• **WORK TO COMPLETE**
A complete, exact copy of the records below is the required result.

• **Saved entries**
##########

Computed values

Crystal	Symmetry	Case	Functional	Remark	Result
NaAgF₂	Pm	-	DFT (PBEsol)	-	lattice constant a 5.754 Å; lattice parameter b 3.250 Å; lattice constant c 8.607 Å; conventional unit-cell parameter β 90.77 degrees
ordered Mg₀.₅Cd₀.₅Te	R3m	(112̄0) face, 6.9 Å thick	DFT (PBEsol)	-	E_vac − E_VBM 5.47 eV
MgCd2Te3	Imm2	(010) surface, 20.6 Å film	r2SCAN+rVV10	doubtful: it includes the strain energy of another functional's geometry	specific surface energy 0.37 J/m2
rutile HfO2	P42/mnm	(100) surface, 12.0 Å film	DFT (LDA)	-	E_vac − E_VBM 8.01 eV
Cd4TeSe3	P-43m	neutral Te vacancy, 32-atom cell, from the pure elements	SevenNet-0+D3(BJ) (machine-learned potential)	-	formation enthalpy 2.29 eV
LiCuO₂	C2/m	(100) face, 12.5 Å thick	LAK	-	E_vac − E_VBM 6.43 eV
LiBeIrCu	F4̄3m	(110) face, 3.9 Å thick	DFT (PBE)	doubtful	DOS near E_F (about ±0.2 eV) 0.356 states/eV per atom
TiMoSeTe₃	P3m1	chlorine dopant on a tellurium site (Cl_Te) (site 1 of 3), x_Cl = 16.7%	PBE0	doubtful: the moment doesn't fit the electron count, so bands are partly filled on this k-mesh	theoretical energy gap between occupied and unoccupied states 0.000 eV; total magnetization of the cell 1.125 μ_B; maximum site-projected spin moment 0.877 μ_B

##########

• **FINISHED EXERCISE**
Computed values

Crystal	Symmetry	Case	Functional	Remark	Result
NaAgF₂	Pm	-	DFT (PBEsol)	-	lattice constant a 5.754 Å; lattice parameter b 3.250 Å; lattice constant c 8.607 Å; conventional unit-cell parameter β 90.77 degrees
ordered Mg₀.₅Cd₀.₅Te	R3m	(112̄0) face, 6.9 Å thick	DFT (PBEsol)	-	E_vac − E_VBM 5.47 eV
MgCd2Te3	Imm2	(010) surface, 20.6 Å film	r2SCAN+rVV10	doubtful: it includes the strain energy of another functional's geometry	specific surface energy 0.37 J/m2
rutile HfO2	P42/mnm	(100) surface, 12.0 Å film	DFT (LDA)	-	E_vac − E_VBM 8.01 eV
Cd4TeSe3	P-43m	neutral Te vacancy, 32-atom cell, from the pure elements	SevenNet-0+D3(BJ) (machine-learned potential)	-	formation enthalpy 2.29 eV
LiCuO₂	C2/m	(100) face, 12.5 Å thick	LAK	-	E_vac − E_VBM 6.43 eV
LiBeIrCu	F4̄3m	(110) face, 3.9 Å thick	DFT (PBE)	doubtful	DOS near E_F (about ±0.2 eV) 0.356 states/eV per atom
TiMoSeTe₃	P3m1	chlorine dopant on a tellurium site (Cl_Te) (site 1 of 3), x_Cl = 16.7%	PBE0	doubtful: the moment doesn't fit the electron count, so bands are partly filled on this k-mesh	theoretical energy gap between occupied and unoccupied states 0.000 eV; total magnetization of the cell 1.125 μ_B; maximum site-projected spin moment 0.877 μ_B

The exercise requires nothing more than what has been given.